# PROBLEM:
Look below for the line containing "ML-r2SCAN+U gives Li2SnV3O8" and the line containing "ML-r²SCAN predicts that WSn"; repeat exactly those two lines and all lines between them, and nothing else.

# DATASET ENTRIES:
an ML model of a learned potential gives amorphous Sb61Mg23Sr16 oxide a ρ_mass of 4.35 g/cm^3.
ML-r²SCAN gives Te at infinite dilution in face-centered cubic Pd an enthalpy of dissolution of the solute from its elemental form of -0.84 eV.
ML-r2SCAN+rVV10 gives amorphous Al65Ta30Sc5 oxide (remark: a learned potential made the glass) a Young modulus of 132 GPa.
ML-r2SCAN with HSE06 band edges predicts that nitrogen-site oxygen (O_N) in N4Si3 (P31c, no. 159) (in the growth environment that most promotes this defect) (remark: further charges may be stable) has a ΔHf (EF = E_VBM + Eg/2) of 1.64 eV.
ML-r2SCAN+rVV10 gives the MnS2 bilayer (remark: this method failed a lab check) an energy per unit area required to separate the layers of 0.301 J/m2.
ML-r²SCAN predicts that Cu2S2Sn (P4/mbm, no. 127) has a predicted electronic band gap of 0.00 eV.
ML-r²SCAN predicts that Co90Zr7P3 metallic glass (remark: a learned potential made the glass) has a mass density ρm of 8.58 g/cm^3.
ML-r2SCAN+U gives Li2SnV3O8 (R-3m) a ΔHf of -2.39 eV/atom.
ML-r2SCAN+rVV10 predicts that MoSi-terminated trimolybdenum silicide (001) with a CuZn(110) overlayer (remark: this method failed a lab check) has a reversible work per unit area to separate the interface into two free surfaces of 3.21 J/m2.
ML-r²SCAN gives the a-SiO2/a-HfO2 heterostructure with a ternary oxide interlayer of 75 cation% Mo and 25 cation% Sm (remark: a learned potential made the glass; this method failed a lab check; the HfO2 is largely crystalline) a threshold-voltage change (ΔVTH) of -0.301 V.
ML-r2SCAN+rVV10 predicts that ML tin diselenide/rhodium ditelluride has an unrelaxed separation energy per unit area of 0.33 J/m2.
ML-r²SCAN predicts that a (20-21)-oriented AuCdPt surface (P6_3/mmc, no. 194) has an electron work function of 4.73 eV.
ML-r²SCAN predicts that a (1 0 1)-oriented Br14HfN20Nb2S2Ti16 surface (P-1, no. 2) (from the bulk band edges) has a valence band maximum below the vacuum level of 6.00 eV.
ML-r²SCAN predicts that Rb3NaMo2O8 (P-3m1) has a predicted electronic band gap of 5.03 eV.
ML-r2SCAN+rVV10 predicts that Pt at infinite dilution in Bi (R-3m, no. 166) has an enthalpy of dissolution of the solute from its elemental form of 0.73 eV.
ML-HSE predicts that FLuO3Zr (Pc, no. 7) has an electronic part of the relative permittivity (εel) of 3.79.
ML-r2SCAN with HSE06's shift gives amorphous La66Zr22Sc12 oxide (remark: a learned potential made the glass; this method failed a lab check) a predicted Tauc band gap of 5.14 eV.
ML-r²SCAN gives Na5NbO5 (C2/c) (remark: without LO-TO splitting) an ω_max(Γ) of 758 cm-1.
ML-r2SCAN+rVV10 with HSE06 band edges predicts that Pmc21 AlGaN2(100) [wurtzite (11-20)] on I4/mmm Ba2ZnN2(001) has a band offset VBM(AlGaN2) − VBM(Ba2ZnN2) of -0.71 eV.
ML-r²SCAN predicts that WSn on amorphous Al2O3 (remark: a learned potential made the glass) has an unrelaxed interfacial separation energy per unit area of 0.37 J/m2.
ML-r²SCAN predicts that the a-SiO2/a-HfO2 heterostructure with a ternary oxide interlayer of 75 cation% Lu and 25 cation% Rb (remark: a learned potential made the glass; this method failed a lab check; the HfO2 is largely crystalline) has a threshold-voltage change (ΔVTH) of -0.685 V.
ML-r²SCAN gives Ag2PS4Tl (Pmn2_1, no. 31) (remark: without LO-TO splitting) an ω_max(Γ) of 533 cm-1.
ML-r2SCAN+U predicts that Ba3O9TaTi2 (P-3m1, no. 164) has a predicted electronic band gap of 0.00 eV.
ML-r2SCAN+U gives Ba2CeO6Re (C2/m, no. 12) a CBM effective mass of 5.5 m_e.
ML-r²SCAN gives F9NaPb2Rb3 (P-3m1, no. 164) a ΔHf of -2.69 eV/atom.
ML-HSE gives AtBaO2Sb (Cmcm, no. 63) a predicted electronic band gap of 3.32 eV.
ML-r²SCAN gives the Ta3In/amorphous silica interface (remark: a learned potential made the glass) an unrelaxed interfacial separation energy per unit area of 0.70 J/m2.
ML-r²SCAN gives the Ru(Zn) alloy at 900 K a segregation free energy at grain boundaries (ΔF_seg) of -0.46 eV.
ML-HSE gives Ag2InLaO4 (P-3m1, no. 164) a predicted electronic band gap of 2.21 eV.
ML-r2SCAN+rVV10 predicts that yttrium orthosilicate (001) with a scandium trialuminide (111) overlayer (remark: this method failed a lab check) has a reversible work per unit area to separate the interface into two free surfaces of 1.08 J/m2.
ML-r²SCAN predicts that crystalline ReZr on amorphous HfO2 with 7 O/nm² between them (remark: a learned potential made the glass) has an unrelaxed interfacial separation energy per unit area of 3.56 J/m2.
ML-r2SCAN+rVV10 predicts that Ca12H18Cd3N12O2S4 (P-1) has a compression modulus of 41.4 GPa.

* * *

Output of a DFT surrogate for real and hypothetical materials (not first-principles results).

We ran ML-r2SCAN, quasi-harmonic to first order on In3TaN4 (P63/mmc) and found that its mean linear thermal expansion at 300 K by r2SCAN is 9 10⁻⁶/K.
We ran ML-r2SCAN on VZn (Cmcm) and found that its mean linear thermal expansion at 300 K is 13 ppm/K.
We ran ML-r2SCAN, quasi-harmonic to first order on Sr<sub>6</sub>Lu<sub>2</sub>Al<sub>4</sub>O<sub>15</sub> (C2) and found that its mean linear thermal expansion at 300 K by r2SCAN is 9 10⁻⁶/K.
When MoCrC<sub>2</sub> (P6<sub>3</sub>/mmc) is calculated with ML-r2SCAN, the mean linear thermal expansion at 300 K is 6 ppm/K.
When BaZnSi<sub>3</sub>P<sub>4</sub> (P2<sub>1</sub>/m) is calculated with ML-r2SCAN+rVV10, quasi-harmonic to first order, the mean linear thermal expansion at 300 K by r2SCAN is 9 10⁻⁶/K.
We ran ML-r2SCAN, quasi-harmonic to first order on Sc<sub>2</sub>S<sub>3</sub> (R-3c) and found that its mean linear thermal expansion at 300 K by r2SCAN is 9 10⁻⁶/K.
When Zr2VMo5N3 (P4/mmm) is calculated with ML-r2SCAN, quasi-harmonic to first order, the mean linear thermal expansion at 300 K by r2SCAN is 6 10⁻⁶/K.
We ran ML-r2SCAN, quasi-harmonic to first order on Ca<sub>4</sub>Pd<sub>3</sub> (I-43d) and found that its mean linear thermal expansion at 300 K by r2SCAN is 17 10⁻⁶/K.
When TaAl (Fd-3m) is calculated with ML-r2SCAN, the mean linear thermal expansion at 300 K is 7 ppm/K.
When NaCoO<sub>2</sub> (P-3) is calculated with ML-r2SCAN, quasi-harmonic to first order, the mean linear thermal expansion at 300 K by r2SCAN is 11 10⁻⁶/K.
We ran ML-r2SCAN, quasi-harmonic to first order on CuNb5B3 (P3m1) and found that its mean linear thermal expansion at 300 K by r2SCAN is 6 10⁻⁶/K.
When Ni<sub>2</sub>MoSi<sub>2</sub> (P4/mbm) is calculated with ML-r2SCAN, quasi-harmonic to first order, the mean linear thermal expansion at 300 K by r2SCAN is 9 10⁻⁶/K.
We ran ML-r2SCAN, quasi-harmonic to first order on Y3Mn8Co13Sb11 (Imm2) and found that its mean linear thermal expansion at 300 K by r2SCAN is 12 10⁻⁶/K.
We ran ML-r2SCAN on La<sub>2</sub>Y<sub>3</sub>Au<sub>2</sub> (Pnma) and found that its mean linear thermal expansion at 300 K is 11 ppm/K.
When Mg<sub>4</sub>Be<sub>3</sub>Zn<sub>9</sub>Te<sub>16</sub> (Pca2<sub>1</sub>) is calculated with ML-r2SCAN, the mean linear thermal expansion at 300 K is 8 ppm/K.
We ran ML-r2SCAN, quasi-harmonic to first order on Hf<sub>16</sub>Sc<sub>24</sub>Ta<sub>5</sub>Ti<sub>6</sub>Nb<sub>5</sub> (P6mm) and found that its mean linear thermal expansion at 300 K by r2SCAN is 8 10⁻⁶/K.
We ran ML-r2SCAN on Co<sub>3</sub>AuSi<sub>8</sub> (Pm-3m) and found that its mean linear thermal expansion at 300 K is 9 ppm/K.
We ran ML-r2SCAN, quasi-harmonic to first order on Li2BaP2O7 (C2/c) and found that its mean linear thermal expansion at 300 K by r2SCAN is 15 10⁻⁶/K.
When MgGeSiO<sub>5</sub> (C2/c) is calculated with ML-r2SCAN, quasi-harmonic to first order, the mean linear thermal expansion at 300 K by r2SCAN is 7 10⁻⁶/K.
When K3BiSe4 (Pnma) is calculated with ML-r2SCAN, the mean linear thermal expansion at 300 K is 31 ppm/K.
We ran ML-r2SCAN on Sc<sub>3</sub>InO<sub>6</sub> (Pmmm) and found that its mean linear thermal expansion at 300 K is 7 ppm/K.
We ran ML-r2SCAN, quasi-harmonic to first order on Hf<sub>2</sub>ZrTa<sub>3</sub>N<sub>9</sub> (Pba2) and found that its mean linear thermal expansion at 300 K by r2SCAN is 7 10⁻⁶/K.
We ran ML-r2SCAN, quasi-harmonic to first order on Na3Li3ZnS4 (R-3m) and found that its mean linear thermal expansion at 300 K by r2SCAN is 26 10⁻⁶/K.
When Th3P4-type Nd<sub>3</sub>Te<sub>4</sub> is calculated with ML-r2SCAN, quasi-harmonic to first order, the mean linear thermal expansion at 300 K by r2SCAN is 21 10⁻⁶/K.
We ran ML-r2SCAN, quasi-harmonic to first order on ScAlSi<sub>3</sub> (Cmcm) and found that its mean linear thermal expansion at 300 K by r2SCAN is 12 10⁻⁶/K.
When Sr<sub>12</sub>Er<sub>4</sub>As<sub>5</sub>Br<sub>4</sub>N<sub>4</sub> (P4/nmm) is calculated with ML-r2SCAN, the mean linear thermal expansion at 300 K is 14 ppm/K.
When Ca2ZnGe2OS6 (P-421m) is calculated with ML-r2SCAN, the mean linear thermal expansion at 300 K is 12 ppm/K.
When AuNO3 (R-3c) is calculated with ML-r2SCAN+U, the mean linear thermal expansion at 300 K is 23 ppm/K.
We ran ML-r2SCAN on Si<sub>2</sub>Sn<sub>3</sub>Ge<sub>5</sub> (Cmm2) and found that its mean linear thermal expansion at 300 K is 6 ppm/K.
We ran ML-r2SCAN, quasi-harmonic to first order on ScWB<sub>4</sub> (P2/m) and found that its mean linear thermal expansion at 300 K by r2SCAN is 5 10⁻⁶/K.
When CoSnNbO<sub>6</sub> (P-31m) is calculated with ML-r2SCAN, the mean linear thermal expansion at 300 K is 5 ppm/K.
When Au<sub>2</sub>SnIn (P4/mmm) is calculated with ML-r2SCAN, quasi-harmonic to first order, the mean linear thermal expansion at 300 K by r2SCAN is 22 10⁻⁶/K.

# ANSWER SPACE:
ML-r2SCAN+U gives Li2SnV3O8 (R-3m) a ΔHf of -2.39 eV/atom.
ML-r2SCAN+rVV10 predicts that MoSi-terminated trimolybdenum silicide (001) with a CuZn(110) overlayer (remark: this method failed a lab check) has a reversible work per unit area to separate the interface into two free surfaces of 3.21 J/m2.
ML-r²SCAN gives the a-SiO2/a-HfO2 heterostructure with a ternary oxide interlayer of 75 cation% Mo and 25 cation% Sm (remark: a learned potential made the glass; this method failed a lab check; the HfO2 is largely crystalline) a threshold-voltage change (ΔVTH) of -0.301 V.
ML-r2SCAN+rVV10 predicts that ML tin diselenide/rhodium ditelluride has an unrelaxed separation energy per unit area of 0.33 J/m2.
ML-r²SCAN predicts that a (20-21)-oriented AuCdPt surface (P6_3/mmc, no. 194) has an electron work function of 4.73 eV.
ML-r²SCAN predicts that a (1 0 1)-oriented Br14HfN20Nb2S2Ti16 surface (P-1, no. 2) (from the bulk band edges) has a valence band maximum below the vacuum level of 6.00 eV.
ML-r²SCAN predicts that Rb3NaMo2O8 (P-3m1) has a predicted electronic band gap of 5.03 eV.
ML-r2SCAN+rVV10 predicts that Pt at infinite dilution in Bi (R-3m, no. 166) has an enthalpy of dissolution of the solute from its elemental form of 0.73 eV.
ML-HSE predicts that FLuO3Zr (Pc, no. 7) has an electronic part of the relative permittivity (εel) of 3.79.
ML-r2SCAN with HSE06's shift gives amorphous La66Zr22Sc12 oxide (remark: a learned potential made the glass; this method failed a lab check) a predicted Tauc band gap of 5.14 eV.
ML-r²SCAN gives Na5NbO5 (C2/c) (remark: without LO-TO splitting) an ω_max(Γ) of 758 cm-1.
ML-r2SCAN+rVV10 with HSE06 band edges predicts that Pmc21 AlGaN2(100) [wurtzite (11-20)] on I4/mmm Ba2ZnN2(001) has a band offset VBM(AlGaN2) − VBM(Ba2ZnN2) of -0.71 eV.
ML-r²SCAN predicts that WSn on amorphous Al2O3 (remark: a learned potential made the glass) has an unrelaxed interfacial separation energy per unit area of 0.37 J/m2.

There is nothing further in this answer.